§ **ACTION ITEM**:
Return the lines exactly as they stand, from the first of the material through the line containing "At the G0W0@r2SCAN".

* * * * *

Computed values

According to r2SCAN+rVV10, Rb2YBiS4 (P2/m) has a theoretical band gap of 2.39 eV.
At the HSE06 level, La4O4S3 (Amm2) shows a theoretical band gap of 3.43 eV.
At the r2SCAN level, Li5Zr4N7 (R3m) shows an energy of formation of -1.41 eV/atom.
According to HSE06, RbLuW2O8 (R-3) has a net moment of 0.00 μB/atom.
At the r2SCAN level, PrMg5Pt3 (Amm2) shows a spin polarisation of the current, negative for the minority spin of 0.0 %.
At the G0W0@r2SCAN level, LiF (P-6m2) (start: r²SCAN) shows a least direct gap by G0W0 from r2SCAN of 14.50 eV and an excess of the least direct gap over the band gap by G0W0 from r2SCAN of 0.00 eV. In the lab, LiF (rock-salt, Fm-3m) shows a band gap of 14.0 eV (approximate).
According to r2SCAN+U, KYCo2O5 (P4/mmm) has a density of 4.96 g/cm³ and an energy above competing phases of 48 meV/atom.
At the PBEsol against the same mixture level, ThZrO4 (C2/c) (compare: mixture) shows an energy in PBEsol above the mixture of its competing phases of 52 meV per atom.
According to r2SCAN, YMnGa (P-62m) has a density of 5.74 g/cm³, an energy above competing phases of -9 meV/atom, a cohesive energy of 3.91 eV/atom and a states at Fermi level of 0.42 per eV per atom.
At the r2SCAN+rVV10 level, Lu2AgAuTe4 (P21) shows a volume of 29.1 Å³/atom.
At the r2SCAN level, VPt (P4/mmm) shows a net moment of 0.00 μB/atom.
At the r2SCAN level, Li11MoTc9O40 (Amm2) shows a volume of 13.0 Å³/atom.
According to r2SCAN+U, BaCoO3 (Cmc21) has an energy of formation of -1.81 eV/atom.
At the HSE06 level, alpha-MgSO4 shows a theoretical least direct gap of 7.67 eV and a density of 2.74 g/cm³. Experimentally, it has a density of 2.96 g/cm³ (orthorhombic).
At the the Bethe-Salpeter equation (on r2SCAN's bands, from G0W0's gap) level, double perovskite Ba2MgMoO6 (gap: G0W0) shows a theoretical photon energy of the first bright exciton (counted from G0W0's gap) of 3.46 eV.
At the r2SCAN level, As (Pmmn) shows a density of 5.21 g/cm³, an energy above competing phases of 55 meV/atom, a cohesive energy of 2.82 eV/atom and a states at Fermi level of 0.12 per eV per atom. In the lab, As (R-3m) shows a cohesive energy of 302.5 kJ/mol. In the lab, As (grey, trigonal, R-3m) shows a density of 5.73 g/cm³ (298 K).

* * * * *

§ **REPLY TO THE EXERCISE**:
Computed values

According to r2SCAN+rVV10, Rb2YBiS4 (P2/m) has a theoretical band gap of 2.39 eV.
At the HSE06 level, La4O4S3 (Amm2) shows a theoretical band gap of 3.43 eV.
At the r2SCAN level, Li5Zr4N7 (R3m) shows an energy of formation of -1.41 eV/atom.
According to HSE06, RbLuW2O8 (R-3) has a net moment of 0.00 μB/atom.
At the r2SCAN level, PrMg5Pt3 (Amm2) shows a spin polarisation of the current, negative for the minority spin of 0.0 %.
At the G0W0@r2SCAN level, LiF (P-6m2) (start: r²SCAN) shows a least direct gap by G0W0 from r2SCAN of 14.50 eV and an excess of the least direct gap over the band gap by G0W0 from r2SCAN of 0.00 eV. In the lab, LiF (rock-salt, Fm-3m) shows a band gap of 14.0 eV (approximate).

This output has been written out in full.